Prompt
Copy out each line of the material that includes the word "fraction".

Excerpted data
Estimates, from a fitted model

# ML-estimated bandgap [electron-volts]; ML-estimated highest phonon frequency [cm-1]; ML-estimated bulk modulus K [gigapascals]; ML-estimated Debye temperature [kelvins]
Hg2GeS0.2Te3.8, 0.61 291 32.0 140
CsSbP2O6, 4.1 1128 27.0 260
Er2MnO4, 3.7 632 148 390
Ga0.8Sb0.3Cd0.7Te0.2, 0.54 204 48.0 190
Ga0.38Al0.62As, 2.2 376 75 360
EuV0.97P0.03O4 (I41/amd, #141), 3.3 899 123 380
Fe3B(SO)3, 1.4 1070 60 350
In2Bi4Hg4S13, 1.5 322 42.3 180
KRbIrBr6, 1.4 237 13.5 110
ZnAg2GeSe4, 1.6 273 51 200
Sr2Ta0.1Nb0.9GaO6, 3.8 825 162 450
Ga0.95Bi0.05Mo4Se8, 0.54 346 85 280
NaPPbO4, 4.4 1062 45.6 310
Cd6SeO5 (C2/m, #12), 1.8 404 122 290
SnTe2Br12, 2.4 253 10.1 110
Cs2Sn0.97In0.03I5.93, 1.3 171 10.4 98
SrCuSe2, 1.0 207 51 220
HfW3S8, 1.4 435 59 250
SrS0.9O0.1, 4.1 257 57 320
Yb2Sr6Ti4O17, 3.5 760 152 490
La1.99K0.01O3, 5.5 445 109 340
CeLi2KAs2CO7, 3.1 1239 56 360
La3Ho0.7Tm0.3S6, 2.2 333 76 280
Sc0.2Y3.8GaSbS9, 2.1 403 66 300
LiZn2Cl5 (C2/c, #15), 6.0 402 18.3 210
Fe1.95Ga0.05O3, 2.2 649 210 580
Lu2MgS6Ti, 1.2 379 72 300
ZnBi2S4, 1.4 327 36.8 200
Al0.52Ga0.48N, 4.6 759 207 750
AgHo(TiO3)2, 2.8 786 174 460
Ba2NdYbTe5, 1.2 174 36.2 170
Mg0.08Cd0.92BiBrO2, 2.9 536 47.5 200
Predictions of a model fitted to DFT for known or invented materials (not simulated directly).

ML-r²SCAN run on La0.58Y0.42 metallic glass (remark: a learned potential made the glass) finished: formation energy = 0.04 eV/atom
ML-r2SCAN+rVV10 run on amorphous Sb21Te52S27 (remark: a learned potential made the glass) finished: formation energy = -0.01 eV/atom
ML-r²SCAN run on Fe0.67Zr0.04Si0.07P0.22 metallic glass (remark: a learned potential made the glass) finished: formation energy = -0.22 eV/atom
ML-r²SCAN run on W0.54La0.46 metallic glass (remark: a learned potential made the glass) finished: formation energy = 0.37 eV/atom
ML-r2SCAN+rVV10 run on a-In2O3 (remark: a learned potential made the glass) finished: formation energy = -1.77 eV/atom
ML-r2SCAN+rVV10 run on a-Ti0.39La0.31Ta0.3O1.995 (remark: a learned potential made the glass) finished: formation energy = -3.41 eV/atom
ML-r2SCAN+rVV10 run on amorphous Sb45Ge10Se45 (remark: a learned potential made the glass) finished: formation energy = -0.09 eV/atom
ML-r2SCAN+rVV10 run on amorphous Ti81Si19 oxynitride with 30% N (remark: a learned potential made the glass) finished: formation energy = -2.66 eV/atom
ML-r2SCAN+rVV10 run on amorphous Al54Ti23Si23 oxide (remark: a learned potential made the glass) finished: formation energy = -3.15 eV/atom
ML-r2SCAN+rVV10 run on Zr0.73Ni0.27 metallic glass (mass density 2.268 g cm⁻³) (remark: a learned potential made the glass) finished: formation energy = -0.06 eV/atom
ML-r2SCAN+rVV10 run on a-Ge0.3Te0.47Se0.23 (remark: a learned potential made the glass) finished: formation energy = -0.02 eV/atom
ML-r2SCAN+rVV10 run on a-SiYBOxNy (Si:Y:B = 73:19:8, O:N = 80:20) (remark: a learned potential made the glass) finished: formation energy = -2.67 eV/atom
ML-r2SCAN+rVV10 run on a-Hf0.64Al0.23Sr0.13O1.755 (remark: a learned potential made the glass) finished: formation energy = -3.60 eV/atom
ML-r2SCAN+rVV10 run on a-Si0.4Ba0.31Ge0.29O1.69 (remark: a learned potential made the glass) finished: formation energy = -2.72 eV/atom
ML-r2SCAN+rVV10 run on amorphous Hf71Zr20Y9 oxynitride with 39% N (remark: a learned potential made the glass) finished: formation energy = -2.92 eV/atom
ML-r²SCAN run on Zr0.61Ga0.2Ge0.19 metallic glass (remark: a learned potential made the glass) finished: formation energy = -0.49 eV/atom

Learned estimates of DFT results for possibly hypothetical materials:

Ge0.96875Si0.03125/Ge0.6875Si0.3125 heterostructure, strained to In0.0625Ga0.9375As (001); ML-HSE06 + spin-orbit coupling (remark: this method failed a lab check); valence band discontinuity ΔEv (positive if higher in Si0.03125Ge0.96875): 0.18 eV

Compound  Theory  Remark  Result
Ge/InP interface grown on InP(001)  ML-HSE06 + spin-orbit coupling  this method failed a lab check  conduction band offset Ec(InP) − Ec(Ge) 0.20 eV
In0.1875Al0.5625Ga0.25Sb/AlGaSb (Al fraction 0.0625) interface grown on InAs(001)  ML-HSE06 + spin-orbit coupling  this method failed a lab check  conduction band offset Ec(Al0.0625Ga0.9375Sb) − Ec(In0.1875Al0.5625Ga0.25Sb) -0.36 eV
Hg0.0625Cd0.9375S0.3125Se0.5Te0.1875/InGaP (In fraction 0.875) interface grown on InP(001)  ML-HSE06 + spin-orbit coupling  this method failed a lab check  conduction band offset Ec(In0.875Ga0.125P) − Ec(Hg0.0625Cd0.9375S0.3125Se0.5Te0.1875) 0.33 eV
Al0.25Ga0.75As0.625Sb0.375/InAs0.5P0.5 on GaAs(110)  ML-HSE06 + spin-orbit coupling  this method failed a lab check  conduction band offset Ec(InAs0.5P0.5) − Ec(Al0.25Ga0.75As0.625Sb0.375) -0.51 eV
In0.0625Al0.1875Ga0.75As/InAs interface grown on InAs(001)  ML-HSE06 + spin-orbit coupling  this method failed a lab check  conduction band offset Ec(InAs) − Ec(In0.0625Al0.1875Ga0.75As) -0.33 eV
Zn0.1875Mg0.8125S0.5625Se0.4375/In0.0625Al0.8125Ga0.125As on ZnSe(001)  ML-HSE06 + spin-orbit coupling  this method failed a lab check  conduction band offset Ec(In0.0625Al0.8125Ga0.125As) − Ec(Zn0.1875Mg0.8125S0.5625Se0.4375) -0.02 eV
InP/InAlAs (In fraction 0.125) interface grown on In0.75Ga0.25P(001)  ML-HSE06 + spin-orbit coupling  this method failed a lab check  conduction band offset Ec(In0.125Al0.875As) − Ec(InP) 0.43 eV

Exercise result
In0.1875Al0.5625Ga0.25Sb/AlGaSb (Al fraction 0.0625) interface grown on InAs(001)  ML-HSE06 + spin-orbit coupling  this method failed a lab check  conduction band offset Ec(Al0.0625Ga0.9375Sb) − Ec(In0.1875Al0.5625Ga0.25Sb) -0.36 eV
Hg0.0625Cd0.9375S0.3125Se0.5Te0.1875/InGaP (In fraction 0.875) interface grown on InP(001)  ML-HSE06 + spin-orbit coupling  this method failed a lab check  conduction band offset Ec(In0.875Ga0.125P) − Ec(Hg0.0625Cd0.9375S0.3125Se0.5Te0.1875) 0.33 eV
InP/InAlAs (In fraction 0.125) interface grown on In0.75Ga0.25P(001)  ML-HSE06 + spin-orbit coupling  this method failed a lab check  conduction band offset Ec(In0.125Al0.875As) − Ec(InP) 0.43 eV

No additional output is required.